### What to produce
Beginning with the opening line, restate the following material exactly, up through the line that contains "Checked the approximate HSE06".

━━━━━━━━━━━━━━━━━━━━

These calculated values have been blurred a little, so none is exact.

The predicted binding energy (positive if they attract) (between neutral defects) for O on As's site next to a vacancy of Al in zinc-blende AlAs (F-43m) (remark: v_Al can rearrange into a lower defect), using approximate HSE06, is 2.60 eV.
Property: transition level below conduction band (+3/+2); system: C on the O site in α-Al2O3 (R-3c); approximate HSE06 value: about 6.0 eV.
With the approximate r²SCAN functional, the lowest energy found relative to the nearest pair (charge +2, 4.36 Å apart) for the complex formed by P on the C site and N on the C site in 4H-SiC works out to -0.37 eV.
The value we adopt for the approximate r²SCAN migration barrier (within the (0 0 1) plane) of C migration by the vacancy mechanism in BeO (P63mc, wurtzite, on O's site, paired with a vacancy of O, charge 0) is 2.84 eV.
Density functional theory with approximate r²SCAN+rVV10 with HSE06 band edges puts the hole barrier from the lower sheet into the upper for the 2D heterostructure In2Se3-tet/CdI2 (remark: this method failed a lab check: barrier for holes) at -0.7 eV.
The approximate r²SCAN+rVV10 with HSE06 band edges value of the electron barrier for monolayer WSi2N4 on Bi(01-12) (remark: this method failed a lab check: a barrier's change between two contacts, against spectra) is about 1.33 eV.
Using approximate HSE06, we find that the transition level above valence band (+5/+3) for the complex formed by F on the O site and C on the O site in monoclinic Ga2O3 (remark: C_O–F_O(+5) may not be converged; the host may rearrange around C_O–F_O(+3)) is about 2.2 eV.
With the approximate r²SCAN functional, the lowest energy found relative to the nearest pair (charge 0, 4.52 Å apart) for the complex formed by a Zn substitutional and a S substitutional in diamond cubic Si (Fd-3m) works out to about 1.42 eV.
In approximate HSE06, the binding energy (positive if they attract) (between neutral defects) associated with the complex formed by a Pt substitutional and a N substitutional in diamond cubic Si (Fd-3m) is 1.2 eV.
Checked the approximate HSE06 partition energy (inside In0.25Ga0.75N less inside GaN) for interstitial Cu at the In0.25Ga0.75N/GaN(0001) interface (2.85×10¹⁴ per cm²) and got -0.47 eV.
The approximate r²SCAN value of the migration barrier (within the (0 0 1) plane) for migration of the Ni interstitial in bulk 2H-MoS2 (charge state 0) is about 1.45 eV.
For the complex formed by Zn on the Al site and Zn on the Al site in sapphire (Al2O3), the binding energy (positive if they attract) (Fermi level at the conduction band's bottom) at the approximate HSE06 level of theory is about -0.52 eV.
Checked the approximate r²SCAN (VASP, relaxed, force limit: 0.01) segregation energy from the bulk for As for Si in plane 3 (site 3, with 4 Si as neighbours) at a contact of amorphous Co0.50Si0.50 on Si, sample 2 and got -0.55 eV.
According to approximate HSE06, the binding energy (positive if they attract) (between neutral defects) for Cl on O's site next to a vacancy of O in monoclinic ZrO2 (P21/c) equals 0.60 eV.
The predicted binding energy (positive if they attract) (Ba_Hf(-2) + Ti_Hf(0) → Ba_Hf–Ti_Hf(-2)) for the complex formed by Ti on the Hf site and Ba on the Hf site in monoclinic HfO2 (P21/c), using approximate PBE0, is 0.75 eV.
For the complex formed by O on the N site and Ge on the Al site in wurtzite AlN, approximate r²SCAN gives the binding energy (positive if they attract) (Ge_Al(-1) + O_N(+1) → Ge_Al–O_N(0)) as about 2.31 eV.
Modelling In0.5625Ga0.4375As/In0.1875Al0.8125As0.75Sb0.25 on In0.5Ga0.5As(001) with approximate HSE06 with spin–orbit coupling, one finds that the electron barrier from the first layer into the second is about 0.8 eV.
Surrogate-model predictions

| Crystal | Space group | System | Method | Remark | Result |
|---|---|---|---|---|---|
| Si2N2O | Cmc21 | Te on N's site next to interstitial Ni | ML-HSE | - | pair binding energy for Te_N^+1 + Ni_i^+1 ⇌ (Te_N–Ni_i)^+2 (isolated defects minus complex) -0.52 eV |
| tetragonal SrTiO3 | I4/mcm | Hf on Sr's site next to Mo on Sr's site | estimated HSE | shallow levels aren't counted | triple donor level (+3/+2) above E_v 3.07 eV |
| zinc-blende ZnSe | F-43m | Fe on Zn's site next to interstitial Cl | ML-predicted HSE | shallow levels aren't counted | donor level (+1/0) above E_v 0.58 eV |
| low quartz (silicon dioxide) | - | F-Fe pair (F_i–Fe_i) | ML-estimated HSE | - | pair binding energy for F_i^0 + Fe_i^+1 ⇌ (F_i–Fe_i)^+1 (isolated defects minus complex) 2.33 eV |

━━━━━━━━━━━━━━━━━━━━

### Written solution
These calculated values have been blurred a little, so none is exact.

The predicted binding energy (positive if they attract) (between neutral defects) for O on As's site next to a vacancy of Al in zinc-blende AlAs (F-43m) (remark: v_Al can rearrange into a lower defect), using approximate HSE06, is 2.60 eV.
Property: transition level below conduction band (+3/+2); system: C on the O site in α-Al2O3 (R-3c); approximate HSE06 value: about 6.0 eV.
With the approximate r²SCAN functional, the lowest energy found relative to the nearest pair (charge +2, 4.36 Å apart) for the complex formed by P on the C site and N on the C site in 4H-SiC works out to -0.37 eV.
The value we adopt for the approximate r²SCAN migration barrier (within the (0 0 1) plane) of C migration by the vacancy mechanism in BeO (P63mc, wurtzite, on O's site, paired with a vacancy of O, charge 0) is 2.84 eV.
Density functional theory with approximate r²SCAN+rVV10 with HSE06 band edges puts the hole barrier from the lower sheet into the upper for the 2D heterostructure In2Se3-tet/CdI2 (remark: this method failed a lab check: barrier for holes) at -0.7 eV.
The approximate r²SCAN+rVV10 with HSE06 band edges value of the electron barrier for monolayer WSi2N4 on Bi(01-12) (remark: this method failed a lab check: a barrier's change between two contacts, against spectra) is about 1.33 eV.
Using approximate HSE06, we find that the transition level above valence band (+5/+3) for the complex formed by F on the O site and C on the O site in monoclinic Ga2O3 (remark: C_O–F_O(+5) may not be converged; the host may rearrange around C_O–F_O(+3)) is about 2.2 eV.
With the approximate r²SCAN functional, the lowest energy found relative to the nearest pair (charge 0, 4.52 Å apart) for the complex formed by a Zn substitutional and a S substitutional in diamond cubic Si (Fd-3m) works out to about 1.42 eV.
In approximate HSE06, the binding energy (positive if they attract) (between neutral defects) associated with the complex formed by a Pt substitutional and a N substitutional in diamond cubic Si (Fd-3m) is 1.2 eV.
Checked the approximate HSE06 partition energy (inside In0.25Ga0.75N less inside GaN) for interstitial Cu at the In0.25Ga0.75N/GaN(0001) interface (2.85×10¹⁴ per cm²) and got -0.47 eV.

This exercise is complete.